Copy out all of the material. Every line must match the original.

_Entries shown:_
###

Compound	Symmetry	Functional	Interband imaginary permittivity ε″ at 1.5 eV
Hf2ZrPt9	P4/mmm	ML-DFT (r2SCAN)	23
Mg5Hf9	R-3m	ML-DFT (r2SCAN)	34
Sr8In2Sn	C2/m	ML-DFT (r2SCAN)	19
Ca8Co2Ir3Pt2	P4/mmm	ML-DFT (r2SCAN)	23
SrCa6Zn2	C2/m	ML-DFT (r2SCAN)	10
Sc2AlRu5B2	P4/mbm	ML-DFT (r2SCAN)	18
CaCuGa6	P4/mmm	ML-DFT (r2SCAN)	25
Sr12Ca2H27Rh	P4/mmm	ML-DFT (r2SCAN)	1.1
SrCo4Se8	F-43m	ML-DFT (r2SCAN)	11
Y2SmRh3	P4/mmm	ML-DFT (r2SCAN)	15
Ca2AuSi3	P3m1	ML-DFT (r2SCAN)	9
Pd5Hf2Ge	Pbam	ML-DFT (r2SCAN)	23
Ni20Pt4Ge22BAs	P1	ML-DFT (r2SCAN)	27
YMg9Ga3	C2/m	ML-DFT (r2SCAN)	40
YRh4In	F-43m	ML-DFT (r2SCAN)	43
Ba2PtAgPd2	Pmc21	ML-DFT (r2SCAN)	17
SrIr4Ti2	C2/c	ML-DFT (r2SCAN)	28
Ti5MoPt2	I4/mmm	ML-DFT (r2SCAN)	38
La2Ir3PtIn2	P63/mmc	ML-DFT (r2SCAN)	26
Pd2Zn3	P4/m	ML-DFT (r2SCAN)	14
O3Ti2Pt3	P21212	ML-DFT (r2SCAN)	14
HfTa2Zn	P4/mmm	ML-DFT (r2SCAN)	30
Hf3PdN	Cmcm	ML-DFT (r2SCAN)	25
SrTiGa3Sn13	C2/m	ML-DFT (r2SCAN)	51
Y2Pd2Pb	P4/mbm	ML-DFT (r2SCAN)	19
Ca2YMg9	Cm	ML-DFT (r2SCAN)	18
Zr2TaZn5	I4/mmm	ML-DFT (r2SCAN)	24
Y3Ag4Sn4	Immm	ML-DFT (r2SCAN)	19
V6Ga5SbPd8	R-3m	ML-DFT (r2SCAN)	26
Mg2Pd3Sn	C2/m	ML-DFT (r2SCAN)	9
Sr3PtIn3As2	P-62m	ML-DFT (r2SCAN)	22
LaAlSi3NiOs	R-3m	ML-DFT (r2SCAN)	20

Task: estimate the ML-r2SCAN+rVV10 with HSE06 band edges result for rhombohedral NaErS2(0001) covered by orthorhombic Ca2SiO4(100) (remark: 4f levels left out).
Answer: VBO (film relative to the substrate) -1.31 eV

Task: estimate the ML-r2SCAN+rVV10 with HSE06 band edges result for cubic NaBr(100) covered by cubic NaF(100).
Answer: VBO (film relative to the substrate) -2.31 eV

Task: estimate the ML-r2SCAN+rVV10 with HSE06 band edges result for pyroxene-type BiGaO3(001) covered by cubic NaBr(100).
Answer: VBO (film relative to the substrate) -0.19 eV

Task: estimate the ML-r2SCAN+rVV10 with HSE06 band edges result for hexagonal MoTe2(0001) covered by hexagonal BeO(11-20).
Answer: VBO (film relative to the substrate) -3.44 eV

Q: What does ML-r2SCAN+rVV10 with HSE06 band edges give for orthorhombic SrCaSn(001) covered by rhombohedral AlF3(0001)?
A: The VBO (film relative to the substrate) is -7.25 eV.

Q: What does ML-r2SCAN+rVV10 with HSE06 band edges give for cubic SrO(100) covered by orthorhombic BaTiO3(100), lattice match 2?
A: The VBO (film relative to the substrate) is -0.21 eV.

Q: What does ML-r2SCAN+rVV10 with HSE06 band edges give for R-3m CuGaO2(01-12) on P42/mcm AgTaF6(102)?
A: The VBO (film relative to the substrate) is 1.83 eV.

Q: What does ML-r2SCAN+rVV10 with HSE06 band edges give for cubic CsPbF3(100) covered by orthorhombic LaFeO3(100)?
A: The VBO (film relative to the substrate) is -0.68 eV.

###

_Solution for this exercise:_
Compound	Symmetry	Functional	Interband imaginary permittivity ε″ at 1.5 eV
Hf2ZrPt9	P4/mmm	ML-DFT (r2SCAN)	23
Mg5Hf9	R-3m	ML-DFT (r2SCAN)	34
Sr8In2Sn	C2/m	ML-DFT (r2SCAN)	19
Ca8Co2Ir3Pt2	P4/mmm	ML-DFT (r2SCAN)	23
SrCa6Zn2	C2/m	ML-DFT (r2SCAN)	10
Sc2AlRu5B2	P4/mbm	ML-DFT (r2SCAN)	18
CaCuGa6	P4/mmm	ML-DFT (r2SCAN)	25
Sr12Ca2H27Rh	P4/mmm	ML-DFT (r2SCAN)	1.1
SrCo4Se8	F-43m	ML-DFT (r2SCAN)	11
Y2SmRh3	P4/mmm	ML-DFT (r2SCAN)	15
Ca2AuSi3	P3m1	ML-DFT (r2SCAN)	9
Pd5Hf2Ge	Pbam	ML-DFT (r2SCAN)	23
Ni20Pt4Ge22BAs	P1	ML-DFT (r2SCAN)	27
YMg9Ga3	C2/m	ML-DFT (r2SCAN)	40
YRh4In	F-43m	ML-DFT (r2SCAN)	43
Ba2PtAgPd2	Pmc21	ML-DFT (r2SCAN)	17
SrIr4Ti2	C2/c	ML-DFT (r2SCAN)	28
Ti5MoPt2	I4/mmm	ML-DFT (r2SCAN)	38
La2Ir3PtIn2	P63/mmc	ML-DFT (r2SCAN)	26
Pd2Zn3	P4/m	ML-DFT (r2SCAN)	14
O3Ti2Pt3	P21212	ML-DFT (r2SCAN)	14
HfTa2Zn	P4/mmm	ML-DFT (r2SCAN)	30
Hf3PdN	Cmcm	ML-DFT (r2SCAN)	25
SrTiGa3Sn13	C2/m	ML-DFT (r2SCAN)	51
Y2Pd2Pb	P4/mbm	ML-DFT (r2SCAN)	19
Ca2YMg9	Cm	ML-DFT (r2SCAN)	18
Zr2TaZn5	I4/mmm	ML-DFT (r2SCAN)	24
Y3Ag4Sn4	Immm	ML-DFT (r2SCAN)	19
V6Ga5SbPd8	R-3m	ML-DFT (r2SCAN)	26
Mg2Pd3Sn	C2/m	ML-DFT (r2SCAN)	9
Sr3PtIn3As2	P-62m	ML-DFT (r2SCAN)	22
LaAlSi3NiOs	R-3m	ML-DFT (r2SCAN)	20

Task: estimate the ML-r2SCAN+rVV10 with HSE06 band edges result for rhombohedral NaErS2(0001) covered by orthorhombic Ca2SiO4(100) (remark: 4f levels left out).
Answer: VBO (film relative to the substrate) -1.31 eV

Task: estimate the ML-r2SCAN+rVV10 with HSE06 band edges result for cubic NaBr(100) covered by cubic NaF(100).
Answer: VBO (film relative to the substrate) -2.31 eV

Task: estimate the ML-r2SCAN+rVV10 with HSE06 band edges result for pyroxene-type BiGaO3(001) covered by cubic NaBr(100).
Answer: VBO (film relative to the substrate) -0.19 eV

Task: estimate the ML-r2SCAN+rVV10 with HSE06 band edges result for hexagonal MoTe2(0001) covered by hexagonal BeO(11-20).
Answer: VBO (film relative to the substrate) -3.44 eV

Q: What does ML-r2SCAN+rVV10 with HSE06 band edges give for orthorhombic SrCaSn(001) covered by rhombohedral AlF3(0001)?
A: The VBO (film relative to the substrate) is -7.25 eV.

Q: What does ML-r2SCAN+rVV10 with HSE06 band edges give for cubic SrO(100) covered by orthorhombic BaTiO3(100), lattice match 2?
A: The VBO (film relative to the substrate) is -0.21 eV.

Q: What does ML-r2SCAN+rVV10 with HSE06 band edges give for R-3m CuGaO2(01-12) on P42/mcm AgTaF6(102)?
A: The VBO (film relative to the substrate) is 1.83 eV.

Q: What does ML-r2SCAN+rVV10 with HSE06 band edges give for cubic CsPbF3(100) covered by orthorhombic LaFeO3(100)?
A: The VBO (film relative to the substrate) is -0.68 eV.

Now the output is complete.